**WHAT THE TASK ASKS:** Go through the data from its first line and retype each line, stopping once the line containing "O 3.666 1.5 20.116" has been retyped.

*** GIVEN ENTRIES ***

O 0.339 1.92 12.089
O 6.999 2.804 12.094
O 0.11 9.724 12.122
O 8.466 0.775 12.153
O 4.913 4.36 12.309
O 9.883 7.01 12.295
O 2.165 3.821 12.593
O 7.606 5.341 12.594
Si 0.469 8.19 12.637
O 10.042 4.38 12.824
Si 9.168 5.744 13.092
Te 6.573 8.293 14.043
O 0.697 8.213 14.234
O 9.157 6.195 14.61
O 3.326 6.368 14.653
Te 3.032 8.489 14.826
O 8.19 8.908 14.753
O 6.414 6.694 14.915
O 5.1 9.037 15.077
O 2.92 10.473 15.319
Te 3.436 4.683 15.463
Nb 9.616 7.715 15.869
O 5.176 4.672 16.002
Te 4.254 0.776 16.417
O 10.323 3.293 16.466
Te 9.76 1.462 16.583
O 2.762 8.079 16.593
O 0.121 9.029 16.693
O 0.273 6.459 16.77
Hf 6.418 6.146 16.933
O 3.047 2.055 17.049
O 8.221 7.566 17.123
O 2.676 4.995 17.21
O 7.76 4.913 17.438
O 8.137 1.594 17.452
Hf 0.538 4.644 17.749
O 3.874 10.304 17.969
O 0.201 1.023 18.099
O 5.971 7.845 18.072
Hf 1.362 8.068 18.122
O 5.437 5.416 18.607
O 6.517 10.203 18.591
Hf 2.227 1.248 18.871
O 6.21 2.763 18.961
O 1.372 3.166 18.971
Hf 3.534 5.652 19.08
O 1.355 6.196 19.074
O 9.716 4.662 19.246
O 3.424 7.662 19.241
O 9.987 8.157 19.178
Hf 7.836 8.326 19.153
O 1.641 9.768 19.195
Hf 4.95 8.954 19.341
Nb 7.318 1.212 19.394
Hf 7.534 4.49 19.389
O 8.238 6.495 20.02
O 8.658 10.186 19.953
O 3.666 1.5 20.116
O 8.593 2.651 20.05
Hf -0.001 3.026 20.531
O 3.588 4.375 20.468
Hf 10.283 6.406 20.541
Hf 0.054 9.803 20.527
O 6.358 8.437 20.614
Hf 4.94 2.95 20.662
O 0.875 1.185 20.854
O 6.365 1.228 21.003
O 6.424 4.403 21.048
O 0.862 8.062 21.145
O 0.773 4.72 21.168
O 5.014 2.888 22.703
O 10.263 2.886 22.699
O 5.017 6.386 22.702
O 10.268 6.389 22.701
O 5.017 9.889 22.703
O 10.266 9.89 22.701
O 2.292 2.888 22.901
O 7.542 2.887 22.898
O 2.296 6.386 22.899
O 7.545 6.387 22.896
O 2.295 9.888 22.899
O 7.543 9.887 22.905
Hf 1.181 1.136 23.184
Hf 6.431 1.137 23.188
Hf 1.181 4.637 23.186
Hf 6.431 4.637 23.185
Hf 1.183 8.137 23.185
Hf 6.432 8.137 23.187
Hf 3.766 2.887 24.29
Hf 9.018 2.886 24.286
Hf 3.769 6.385 24.289
Hf 9.018 6.386 24.287
Hf 3.768 9.887 24.288
Hf 9.021 9.886 24.29
O 2.623 1.137 24.712
O 5.065 1.139 24.661
O 7.875 1.139 24.714
O 10.316 1.138 24.658
O 2.622 4.638 24.714
O 5.064 4.636 24.659
O 7.873 4.637 24.709
O 10.313 4.636 24.656
O 2.625 8.138 24.711
O 5.065 8.135 24.659
O 7.874 8.134 24.713
O 10.316 8.138 24.657

A slab (Hf24Nb2O113Si24Te6), relaxed in r2SCAN:
169
Lattice="10.5 0 0 0 10.5 0 0 0 31" pbc="T T F"
O 7.376 3.233 5.482
O 6.539 0.26 5.89
Si 7.037 1.801 6.267
O 9.09 5.178 6.383
O 6.461 5.6 6.436
Si 7.638 4.477 6.523
O 8.537 1.467 6.795
O 4.227 7.091 6.896
O 10.352 9.984 6.852
O 5.668 2.308 7.007
O 6.605 8.215 6.955
O 0.634 2.072 7.075
O 10.481 7.232 7.11
Si 6.073 9.755 7.107
O 4.453 9.65 7.244
Si 5.798 6.813 7.265
Si 9.944 0.983 7.382
O 2.06 8.692 7.377
O 3.15 3.108 7.472
O 0.946 4.693 7.484
Si 10.15 5.696 7.508
Si 0.469 8.68 7.628
Si 3.575 8.362 7.714
Si 1.544 3.213 7.813
O 7.687 3.846 8.021
Si 4.573 2.698 8.133
O 6.627 10.364 8.523
O 5.784 6.479 8.873
O 9.738 0.863 8.982
O 5.279 3.87 9.048
O 9.519 5.755 9.001
O 4.537 1.378 9.089
O 0.088 8.867 9.21
O 3.736 7.984 9.303
O 1.504 2.949 9.401
Si 6.876 3.673 9.406
Si 5.978 0.838 9.654
O 6.968 2.125 9.867
Si 4.781 6.987 10.017
Si 10.131 10.22 10.027
O 7.573 4.646 10.467
Si 8.837 5.684 10.485
O 0.964 0.432 10.597
O 3.962 5.757 10.6
Si 1.305 2.023 10.751
O 8.225 7.142 10.863
O 6.168 0.05 11.048
O 8.916 10.153 11.096
O 5.632 7.697 11.19
O 0.174 2.835 11.588
O 1.827 4.908 11.654
O 9.791 5.264 11.732
O 2.522 1.786 11.823
Si 7.062 7.487 11.943
Si 7.524 10.354 11.941
Si 3.249 5.548 12.023
Si 0.473 4.283 12.269
O 3.024 7.006 12.746
O 7.35 8.909 12.681
O 3.516 10.016 12.706
O 4.189 4.531 12.83
Si 2.366 0.643 13.003
O 7.619 1.084 12.991
O 6.891 6.266 12.963
O 0.991 10.251 13.229
O 7.768 3.754 13.576
Te 3.886 8.43 13.746
O 5.49 2.462 13.884
O 0.798 4.149 13.871
Si 7.12 2.295 13.972
Si 4.654 3.836 14.218
Si 7.259 5.217 14.152
O 2.597 1.498 14.371
O 10.435 1.803 14.563
Te 10.178 10.318 14.638
O 5.821 4.821 14.862
O 10.379 8.261 15.041
O 2.606 8.598 14.989
O 8.275 5.906 15.143
Te 1.498 2.865 15.183
O 3.372 3.796 15.182
O 7.575 1.901 15.492
O 7.72 8.492 16.084
Nb 9.329 7.265 16.244
O 0.659 0.061 16.264
Te 4.462 6.646 16.554
O 4.739 8.564 16.619
Te 8.334 3.051 16.9
O 9.974 5.777 17.23
Nb 6.503 8.97 17.399
Te 1.843 9.606 17.446
O 6.071 6.539 17.546
O 6.448 0.242 17.566
O 2.843 0.638 17.606
O 9.573 1.869 17.607
O 3.01 6.459 17.643
O 9.686 8.141 17.843
O 7.129 2.86 18.267
O 7.279 8.399 19.015
O 0.983 10.216 19.133
Hf 10.106 6.51 19.193
O 4.58 2.475 19.331
O 1.195 5.184 19.412
O 1.316 7.705 19.357
Hf 6.266 1.256 19.501
O 1.238 2.329 19.469
O 4.659 5.24 19.535
O 8.144 5.641 19.479
O 4.573 7.769 19.454
O 4.643 10.457 19.51
O 8.165 0.364 19.585
Hf 9.996 1.228 19.553
Hf 2.994 1.315 19.706
Hf 6.259 6.569 19.73
Hf 2.929 6.498 19.791
O 9.614 2.834 20.657
O 9.685 8.03 20.708
O 6.584 2.817 20.864
Hf 4.696 3.82 20.923
Hf 1.142 3.866 20.902
Hf 1.07 9.011 20.944
Hf 8.05 9.265 20.893
Hf 8.148 4.202 20.962
Hf 4.622 9.105 20.985
O 2.941 2.754 21.21
O 2.744 0.007 21.292
O 10.024 0.036 21.336
O 2.855 7.971 21.287
O 6.418 7.979 21.255
O 6.345 0.066 21.362
O 2.847 5.232 21.406
O 6.37 5.296 21.414
O 9.949 5.261 21.383
O 1.132 4.131 23.046
O 4.626 4.132 23.045
O 8.129 4.137 23.04
O 1.127 9.383 23.043
O 4.635 9.384 23.041
O 8.125 9.385 23.044
O 1.128 1.407 23.243
O 4.631 1.408 23.237
O 8.129 1.413 23.228
O 1.131 6.657 23.239
O 4.629 6.659 23.235
O 8.128 6.66 23.236
Hf 2.878 0.295 23.526
Hf 6.381 0.292 23.526
Hf 9.876 0.295 23.527
Hf 2.88 5.543 23.531
Hf 6.378 5.544 23.526
Hf 9.879 5.546 23.526
Hf 1.129 2.88 24.63
Hf 4.631 2.877 24.628
Hf 8.129 2.879 24.622
Hf 1.129 8.129 24.626
Hf 4.63 8.129 24.626
Hf 8.128 8.129 24.627
O 2.878 4.17 25.005
O 6.377 4.17 24.996
O 9.877 4.172 24.998
O 2.879 9.422 24.995
O 6.378 9.421 25.002
O 9.874 9.422 24.999
O 2.881 1.73 25.054
O 6.383 1.728 25.051
O 9.874 1.731 25.053
O 2.881 6.981 25.054
O 6.377 6.978 25.053
O 9.879 6.981 25.052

*** End of GIVEN ENTRIES ***

**RESULT:**
O 0.339 1.92 12.089
O 6.999 2.804 12.094
O 0.11 9.724 12.122
O 8.466 0.775 12.153
O 4.913 4.36 12.309
O 9.883 7.01 12.295
O 2.165 3.821 12.593
O 7.606 5.341 12.594
Si 0.469 8.19 12.637
O 10.042 4.38 12.824
Si 9.168 5.744 13.092
Te 6.573 8.293 14.043
O 0.697 8.213 14.234
O 9.157 6.195 14.61
O 3.326 6.368 14.653
Te 3.032 8.489 14.826
O 8.19 8.908 14.753
O 6.414 6.694 14.915
O 5.1 9.037 15.077
O 2.92 10.473 15.319
Te 3.436 4.683 15.463
Nb 9.616 7.715 15.869
O 5.176 4.672 16.002
Te 4.254 0.776 16.417
O 10.323 3.293 16.466
Te 9.76 1.462 16.583
O 2.762 8.079 16.593
O 0.121 9.029 16.693
O 0.273 6.459 16.77
Hf 6.418 6.146 16.933
O 3.047 2.055 17.049
O 8.221 7.566 17.123
O 2.676 4.995 17.21
O 7.76 4.913 17.438
O 8.137 1.594 17.452
Hf 0.538 4.644 17.749
O 3.874 10.304 17.969
O 0.201 1.023 18.099
O 5.971 7.845 18.072
Hf 1.362 8.068 18.122
O 5.437 5.416 18.607
O 6.517 10.203 18.591
Hf 2.227 1.248 18.871
O 6.21 2.763 18.961
O 1.372 3.166 18.971
Hf 3.534 5.652 19.08
O 1.355 6.196 19.074
O 9.716 4.662 19.246
O 3.424 7.662 19.241
O 9.987 8.157 19.178
Hf 7.836 8.326 19.153
O 1.641 9.768 19.195
Hf 4.95 8.954 19.341
Nb 7.318 1.212 19.394
Hf 7.534 4.49 19.389
O 8.238 6.495 20.02
O 8.658 10.186 19.953
O 3.666 1.5 20.116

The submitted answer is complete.